TRY IT - State the number of lines that hold "formation" in the records below, with no other words.

────

[SCAN] B1 aluminum nitride, (110) face, 4.3 Å thick film (remark: doubtful: it includes the strain energy of another functional's geometry): γ_surf = 3.90 J m⁻²
[r2SCAN+D3(BJ)] alpha-magnesium hydride: computed band-gap energy = 4.34 eV
[HSE06+D3(BJ)] zincblende tin carbide [F-43m], (110) face, film thickness: 8.9 Å, termination: H: ionisation energy = 5.01 eV
[PBE] 3C-silicon carbide, (110) face, film thickness: 7.8 Å, termination: H: computed band-gap energy = 2.08 eV [expt.: bulk SiC (3C, F-43m): band gap 2.36 eV (approximate)]
[PBEsol] orthorhombic cadmium stannate, (010) face, 5.0 Å thick film: ionisation energy = 5.72 eV
[PBE] TaWMo2 [Cmm2]: electronic density of states near the Fermi level (within about 0.4 eV) = 0.504 states/eV per atom
[PBE] HfNbCrN3 [P3m1], S substituting for N (next to 3 Hf and 3 Nb), 1 in 12 (remark: doubtful: the cells may differ in a second way, such as a distortion that only some of them made, so their differences needn't come from the stated change): cell parameter a = 3.168 Å, unit-cell edge length c = 7.551 Å, ⟨d⟩ from the doped site to its 6 NNs = 2.463 Å, atomic volume change ΔΩ/Ω0 = 3.162 %
[PBE+D3(BJ)] ordered Sb2Se1.5Te1.5 [Pm], sheet, 1 layer thick: enthalpy of formation = -0.08 eV per atom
{"compound": "monoclinic ordered GeS0.25Se0.5Te0.25", "space_group": "No. 6", "system": "-2.25% uniaxial strain along [010], other dimensions held", "method": "B3PW91", "calculated band gap [eV]": 1.25}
AlInP2 [P-4m2] | PW91 (remark: doubtful: it includes the strain energy of another functional's geometry) | mixing enthalpy with respect to F-43m InP and F-43m AlP: 14.99 meV atom⁻¹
Computed values

When platinum iridium telluride (PtIr₂Te₆) (C2/m, no. 12) is calculated with r2SCAN+rVV10, the mean interband ε2 from 800 to 2500 nm is 20.

We ran r2SCAN+rVV10 shifted to the HSE06 gap on mercury cadmium selenide (HgCd₃Se₄) (P4̄3m, no. 215) and found that its direct absorption at 589 nm is 7.9 per μm and its efficiency of an ideal solar cell 0.5 μm thick by direct absorption is 31.1 %.

We ran r2SCAN+rVV10 on C₁₀H₁₂MnN₂O₆ (C2/c, no. 15) and found that its bulk modulus is 26 GPa.

We ran r2SCAN shifted to the HSE06 gap on barium rhodium plutonium oxide (BaRhPuO₆) (P3̄1c, no. 163) and found that its refractive index at 589 nm (across c) is 2.73 and its refractive index at 589 nm (along c) is 2.31.

When the Ti-Ga-Sn compound Ti₄Ga₅Sn (P4/m, no. 83) is calculated with r²SCAN, the nearest neighbours (Ti–Ga) is 2.62 Å, the nearest neighbours (Ga–Ga) is 2.66 Å and the nearest neighbours (Ga–Sn) is 2.83 Å.

When CaTiP₂O₈ (C2/m, no. 12) is calculated with r²SCAN, the gap slope with pressure is 16.8 meV/GPa, the computed gap slope with log volume is -1.19 eV, the computed least direct gap slope with log volume is -1.19 eV and the hydrostatic bulk modulus is 70.8 GPa.

When zirconium tin sulfide (ZrSnS₂) (P6₃/mmc, no. 194) is calculated with r²SCAN, the mean Bader basin volume (Zr) is 13.5 Å³, the mean Bader basin volume (Sn) is 30.5 Å³ and the mean Bader basin volume (S) is 25.3 Å³.

We ran r2SCAN+rVV10 on C₁₅H₁₂N₄O₄ (P1̄, no. 2) and found that its formation energy is -0.26 eV per atom.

Simulation summary

ZnSnSi2O6 (C2/c) | r2SCAN | effective hole mass along a direction tilted 3° from the c axis: 2.2 m_e | hole eff. mass (3° from bc-plane normal): 19 m_e | mh* along b: 22 m_e
Li4WO5 (P-1, No. 2) | r2SCAN | mean Bader atomic volume of lithium: 2.9 Å3 | mean Bader atomic volume of tungsten: 8.5 Å3 | mean Bader atomic volume of oxygen: 13.7 Å3
TiNbPt2 (P4/mmm, No. 123) | r2SCAN | ωp: 5.94 eV | RMS Fermi velocity: 5.85 ×10⁵ m/s | ρ·λ: 8.67 ×10⁻¹⁶ Ω m² | minimum unscreened plasma frequency: 5.93 eV | max. plasma freq.: 5.97 eV | ρλ along the most favorable axis: 8.64 ×10⁻¹⁶ Ω m²
Ba3Rh8B6 (Fmmm, No. 69) | r2SCAN | CIELAB lightness L*: 73 | CIELAB red-green coordinate a*: 2 | CIELAB yellow-blue coordinate b*: 4 | chroma C*: 5
MnTeS (F-43m, No. 216) | r2SCAN | Pugh's ductility index (B/G): 1.96 | longitudinal sound velocity vL: 3.40 km s⁻¹ | vt: 1.88 km s⁻¹ | Debye sound velocity vD: 2.09 km s⁻¹ | θD: 218 K | lower limit of lattice thermal conductivity: 0.49 W/mK
RbSrScF6 (Imma, No. 74) | HSE06 | calculated Eg: 8.33 eV
Zr5CSb3 (P6_3/mcm, No. 193) | r2SCAN | heat of formation: -0.88 eV atom⁻¹
K2HfGe2O7 (C2/c) | r2SCAN | valence-band separation Ev1 − Ev2: 0.00 eV
Na2Al2Te3S (C2) | r2SCAN+rVV10 | dNN(Al–S): 2.26 angstrom | dNN(Al–Te): 2.61 angstrom | dNN(Na–S): 2.79 angstrom
Sr4MgV3O12 (I4/mmm, No. 139) | r2SCAN+U | energy above the ground-state hull: 80 meV/atom | mass per unit volume: 5.17 g/cm3
AgRhIrO6 (P-31c, No. 163) | r2SCAN | occupation n_2p per O atom: 4.8 | band center ε_2p − EF of occupied O states: -4.08 eV
Mg30CoNbO32 (P4/mmm, No. 123) | r2SCAN+U | V/N: 9.4 A^3/atom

────

SOLUTION - 3